TASK BRIEF: Scan the material below and copy every line holding the word "remark".
____________________
DFT results

Q: What does SevenNet-0 (machine-learned potential) give for YLu2ScO6 (yttrium lutetium scandium oxide) [#1]?
A: The bulk modulus is 150 GPa.

Q: What does r²SCAN give for RbAuF4 [Immm]?
A: The static dielectric constant is 5.

Task: estimate the LDA result for the Pt-Ni-Cu-Al compound PtNiCuAl3 [#99].
Answer: formation energy -0.6 eV/atom

Task: estimate the HSE06 result for In2GaAlP3Sb [#8].
Answer: lowest optical phonon at the zone centre (negative if imaginary) 63.02 cm⁻¹

Q: What does PET-OMat-S (machine-learned potential) give for InGa3As2Sb2 [R3m] (remark: without LO-TO splitting)?
A: The highest zone-center phonon frequency is 240 cm-1.

Q: What does PET-OMAD-S (machine-learned potential) give for RuRhPtAl3 [Amm2]?
A: The volume is 13 Å³/atom.

Q: What does r²SCAN give for Sr4AsBiO [#107]?
A: The formation energy is -1.8 eV/atom.

Task: estimate the LDA result for HfNbN (hafnium niobium nitride) [#31] (remark: doubtful: it includes the strain energy of another functional's geometry).
Answer: formation energy -1.4 eV/atom

Q: What does HSE06 give for Sn2C9Si [P3m1] (remark: doubtful: this method may have relaxed the cell to another structure than the given one)?
A: The density of states within about 0.4 eV of the Fermi level is 0.114 states/eV per atom.

Q: What does PBEsol give for Ti2TaMoNb2C6 [C2] (-1% biaxial strain in the (001) plane) (remark: without LO-TO splitting)?
A: The highest zone-center phonon frequency is 725 cm-1.

Task: estimate the HSE06 result for HfZr2TiO8 (hafnium zirconium titanium oxide) [#35].
Answer: volume 12 Å³/atom

Q: What does r²SCAN give for cristobalite-type PNO [#24] (-3% biaxial strain parallel to (010))?
A: The lattice constant a is 4.308 Å, the lattice constant b is 4.781 Å, the lattice constant c is 6.805 Å, the density is 2.890 g/cm³, the mean distance to the nearest neighbour is 1.567 Å and the shortest distance from N to its first shell of neighbours is 1.559 Å.

Task: estimate the r2SCAN+SOC result for the Pd-Pt-Sn compound Pd2PtSn4 [#12] (remark: doubtful: it includes the strain energy of another functional's geometry).
Answer: energy of mixing from Pd3Sn4 and Pt3Sn4 in the C2/m structure -26.92 meV/atom

Q: What does HSE06@PBE give for Li2HgI4 (lithium mercury iodide) [#111]?
A: The calculated smallest direct gap is 2.546 eV.

Task: estimate the r²SCAN result for In2GeTe [#122] (+0.8% biaxial strain parallel to (001)).
Answer: lattice constant a 6.446 Å, lattice constant c 12.71 Å, density 5.409 g/cm³, mean distance to the nearest neighbour 2.705 Å, shortest distance from In to its first shell of neighbours 2.623 Å and longest distance from In to its first shell of neighbours 2.952 Å

Q: What does AM05+SOC give for the Co-Pd-Ag-In compound CoPdAgIn [#47] ([001], [010] shear strain component = +1.5%)?
A: The calculated band gap is 0.0 eV.

Task: estimate the HSE12s result for LaRuCoB2 (lanthanum ruthenium cobalt boride) [#119].
Answer: density of states within about 0.2 eV of the Fermi level 0.136 states/eV per atom, shear modulus (Hill average) 69.82 GPa, Young's modulus (Hill average) 177.7 GPa, elastic constant C11 330.6 GPa, elastic constant C12 63.92 GPa and elastic constant C13 51.48 GPa

Task: estimate the r²SCAN result for LaYCo [Immm].
Answer: longest distance from La to its first shell of neighbours 2.608 Å

Task: estimate the r2SCAN+D3(BJ) result for ZnHg2Te3 (zinc mercury telluride) [#119].
Answer: formation energy -0.3 eV/atom

Task: estimate the LDA (VWN) result for MnNiPdO6 [P312].
Answer: net magnetic moment 0.3 μB/atom

Q: What does r²SCAN give for CdAs2 [P43212]?
A: The volume is 27 Å³/atom.

Q: What does OFR2 give for Li2ZrP2 (lithium zirconium phosphide) [#164]?
A: The formation energy is -1.0 eV/atom.

Q: What does MS0 give for Ti4Bi2Sb5As [#38] (under biaxial strain of +2.4% in the (010) plane, other dimensions fixed)?
A: The density of states within about 0.4 eV of the Fermi level is 0.460 states/eV per atom.

Q: What does r²SCAN give for Sc2InAlGaN5 [#8]?
A: The mean electron effective mass is 0.59 m_e.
____________________
OUTPUT FOR THIS EXERCISE:
Q: What does PET-OMat-S (machine-learned potential) give for InGa3As2Sb2 [R3m] (remark: without LO-TO splitting)?
Task: estimate the LDA result for HfNbN (hafnium niobium nitride) [#31] (remark: doubtful: it includes the strain energy of another functional's geometry).
Q: What does HSE06 give for Sn2C9Si [P3m1] (remark: doubtful: this method may have relaxed the cell to another structure than the given one)?
Q: What does PBEsol give for Ti2TaMoNb2C6 [C2] (-1% biaxial strain in the (001) plane) (remark: without LO-TO splitting)?
Task: estimate the r2SCAN+SOC result for the Pd-Pt-Sn compound Pd2PtSn4 [#12] (remark: doubtful: it includes the strain energy of another functional's geometry).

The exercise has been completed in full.